▶ **Task**
Once the line containing "0.13 J/m^2 |" is found, retype it and each line after it through the last entry below, word for word, and nothing else.
BEGIN Raw data
# A fitted model's guesses for known or invented materials (not first-principles results)

Calculations on AgMgAlS3 in Cm (at a temperature of 300 K) with ML-DFT (r2SCAN) yield a lattice thermal conductivity of a polycrystal with 100 nm grains of 1.69 W m-1 K-1. With ML-DFT (r2SCAN), we obtain for Zr3NiIr2Zn3 in P-62m a density of electronic states at εF of 0.645 per eV per atom. With ML-DD-r²SCANH with spin-orbit coupling, we obtain for AgIn(CO3)2 in P-1 a smallest vertical gap relative to the band gap Eg, both from DD-r2SCANH of 0.202 eV. With ML-DFT (r2SCAN), we obtain for CaAuZn6 in P4/mmm an average imaginary part of the interband relative permittivity (800–2500 nm) of 50.0. With ML-r²SCAN+SOC, we obtain for Sr2CdV2O8 in R-3m a conduction-band spin-splitting constant α of 0.0000 eV Å. With ML-r²SCAN+U, we obtain for RbCoScF6 in P312 an estimated lowest direct bandgap of 4.18 eV. Calculations on Na2La2HfTe6 in C2/m with ML-r²SCAN+rVV10 yield an estimated lowest direct bandgap of 1.62 eV. Calculations on a Hf atom occupying a S lattice site in SrZn4S5 in P3m1 with ML-r²SCAN with HSE06 band edges (remark: further charges may be stable) yield a transition level ε(-1/0) measured down from the CBM of 0.50 eV. With ML-r²SCAN shifted to the HSE06 gap, we obtain for BaCu2GeSeO3 in P1 a lowest photon energy with direct absorption coefficient α_dir ≥ 10 μm⁻¹ of 3.69 eV. Calculations on Gd2SBr2 in R-3m with ML-r²SCAN+rVV10 yield a maximum integrated spin magnetization within an atomic sphere of 7.08 μ_B. Calculations on Lu2Fe3Ta5 in P4/mnc with ML-DFT (r2SCAN) yield a figure of merit ρ0λ of 24.0 ×10⁻¹⁶ Ω m². Calculations on LaPt5 on BeTe(001) with ML-r²SCAN with HSE06 band edges (remark: this method failed a lab check) yield an EF − Ev at the interface of 0.47 eV.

| Crystal | Space group | Case | Functional | Remark | Result |
|---|---|---|---|---|---|
| Hf3Zr3NiN6 | P42/nmc | (110) slab | ML-DFT-r2SCAN | - | electron work function 2.47 eV |
| Na7TaO6 | R3 | Hf on Ta's site | an ML model of the study of a defect (r2SCAN, against HSE06's band edges) | further charges may be stable | defect formation energy (DFE) with E_F at the center of the band gap, under defect-favoring growth conditions -0.19 eV |
| Ta2Ni/CdS(000-1) interface | - | - | ML-DFT-r2SCAN | - | interfacial energy γ 0.13 J/m^2 |
| body-centered cubic Ta | - | single iron impurity atom | ML-DFT-r2SCAN | - | solution enthalpy referenced to the pure solute element 0.37 eV |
END Raw data
▶ **Task result**
| Ta2Ni/CdS(000-1) interface | - | - | ML-DFT-r2SCAN | - | interfacial energy γ 0.13 J/m^2 |
| body-centered cubic Ta | - | single iron impurity atom | ML-DFT-r2SCAN | - | solution enthalpy referenced to the pure solute element 0.37 eV |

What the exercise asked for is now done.